§ **YOUR INSTRUCTIONS**
Go through the entries below and collect each line with the string "potential" in it.

§ **THE INPUT**
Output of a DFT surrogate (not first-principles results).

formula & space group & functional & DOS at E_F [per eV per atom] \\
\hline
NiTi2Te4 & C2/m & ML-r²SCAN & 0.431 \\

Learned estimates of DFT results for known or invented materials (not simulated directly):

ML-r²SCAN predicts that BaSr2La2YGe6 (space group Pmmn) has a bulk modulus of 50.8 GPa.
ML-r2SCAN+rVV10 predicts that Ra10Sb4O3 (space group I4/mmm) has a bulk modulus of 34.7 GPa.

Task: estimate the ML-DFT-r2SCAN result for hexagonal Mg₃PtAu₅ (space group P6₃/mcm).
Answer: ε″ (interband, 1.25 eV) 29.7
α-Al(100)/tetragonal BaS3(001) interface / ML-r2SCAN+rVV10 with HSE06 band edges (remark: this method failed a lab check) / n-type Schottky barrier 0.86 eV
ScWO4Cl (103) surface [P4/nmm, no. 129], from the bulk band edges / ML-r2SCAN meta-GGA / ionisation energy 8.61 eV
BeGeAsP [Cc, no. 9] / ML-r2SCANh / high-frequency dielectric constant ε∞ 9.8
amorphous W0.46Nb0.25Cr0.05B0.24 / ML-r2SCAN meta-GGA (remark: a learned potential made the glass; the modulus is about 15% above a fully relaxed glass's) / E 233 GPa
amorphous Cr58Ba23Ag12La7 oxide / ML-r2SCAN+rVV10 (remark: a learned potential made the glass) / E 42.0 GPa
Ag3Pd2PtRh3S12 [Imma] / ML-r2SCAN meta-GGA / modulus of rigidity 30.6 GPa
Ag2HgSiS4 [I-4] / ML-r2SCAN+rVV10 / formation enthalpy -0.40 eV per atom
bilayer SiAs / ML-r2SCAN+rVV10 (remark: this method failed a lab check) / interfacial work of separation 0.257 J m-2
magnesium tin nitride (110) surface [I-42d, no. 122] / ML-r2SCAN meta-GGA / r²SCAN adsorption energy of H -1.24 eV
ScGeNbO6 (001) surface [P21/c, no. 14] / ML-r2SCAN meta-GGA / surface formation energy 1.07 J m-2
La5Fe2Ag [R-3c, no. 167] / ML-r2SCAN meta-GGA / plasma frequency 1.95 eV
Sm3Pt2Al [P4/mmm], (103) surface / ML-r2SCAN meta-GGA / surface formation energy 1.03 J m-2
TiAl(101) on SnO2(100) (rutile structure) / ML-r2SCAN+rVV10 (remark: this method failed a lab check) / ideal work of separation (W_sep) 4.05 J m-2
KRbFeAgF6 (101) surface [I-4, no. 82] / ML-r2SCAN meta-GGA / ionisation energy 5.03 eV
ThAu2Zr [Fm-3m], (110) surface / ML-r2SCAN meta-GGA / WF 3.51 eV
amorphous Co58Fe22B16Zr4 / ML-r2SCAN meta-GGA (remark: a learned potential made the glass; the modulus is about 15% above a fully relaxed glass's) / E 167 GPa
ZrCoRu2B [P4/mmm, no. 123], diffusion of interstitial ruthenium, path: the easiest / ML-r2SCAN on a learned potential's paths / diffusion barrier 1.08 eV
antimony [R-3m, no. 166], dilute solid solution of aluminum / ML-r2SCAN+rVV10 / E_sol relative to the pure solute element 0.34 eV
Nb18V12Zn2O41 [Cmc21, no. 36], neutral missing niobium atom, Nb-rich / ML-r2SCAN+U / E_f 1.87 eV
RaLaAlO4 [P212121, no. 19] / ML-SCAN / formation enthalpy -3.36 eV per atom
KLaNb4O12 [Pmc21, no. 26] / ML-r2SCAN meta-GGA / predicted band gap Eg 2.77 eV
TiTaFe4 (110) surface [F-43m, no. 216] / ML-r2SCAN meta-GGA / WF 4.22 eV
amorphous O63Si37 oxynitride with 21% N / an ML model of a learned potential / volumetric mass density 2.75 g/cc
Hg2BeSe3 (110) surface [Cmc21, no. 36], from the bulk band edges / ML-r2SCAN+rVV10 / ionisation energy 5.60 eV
...
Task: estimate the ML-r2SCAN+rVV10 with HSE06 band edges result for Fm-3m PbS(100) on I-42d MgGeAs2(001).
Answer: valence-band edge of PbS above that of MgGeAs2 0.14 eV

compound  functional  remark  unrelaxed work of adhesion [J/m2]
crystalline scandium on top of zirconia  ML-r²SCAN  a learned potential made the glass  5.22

§ **TASK SOLUTION**
amorphous W0.46Nb0.25Cr0.05B0.24 / ML-r2SCAN meta-GGA (remark: a learned potential made the glass; the modulus is about 15% above a fully relaxed glass's) / E 233 GPa
amorphous Cr58Ba23Ag12La7 oxide / ML-r2SCAN+rVV10 (remark: a learned potential made the glass) / E 42.0 GPa
amorphous Co58Fe22B16Zr4 / ML-r2SCAN meta-GGA (remark: a learned potential made the glass; the modulus is about 15% above a fully relaxed glass's) / E 167 GPa
ZrCoRu2B [P4/mmm, no. 123], diffusion of interstitial ruthenium, path: the easiest / ML-r2SCAN on a learned potential's paths / diffusion barrier 1.08 eV
amorphous O63Si37 oxynitride with 21% N / an ML model of a learned potential / volumetric mass density 2.75 g/cc
crystalline scandium on top of zirconia  ML-r²SCAN  a learned potential made the glass  5.22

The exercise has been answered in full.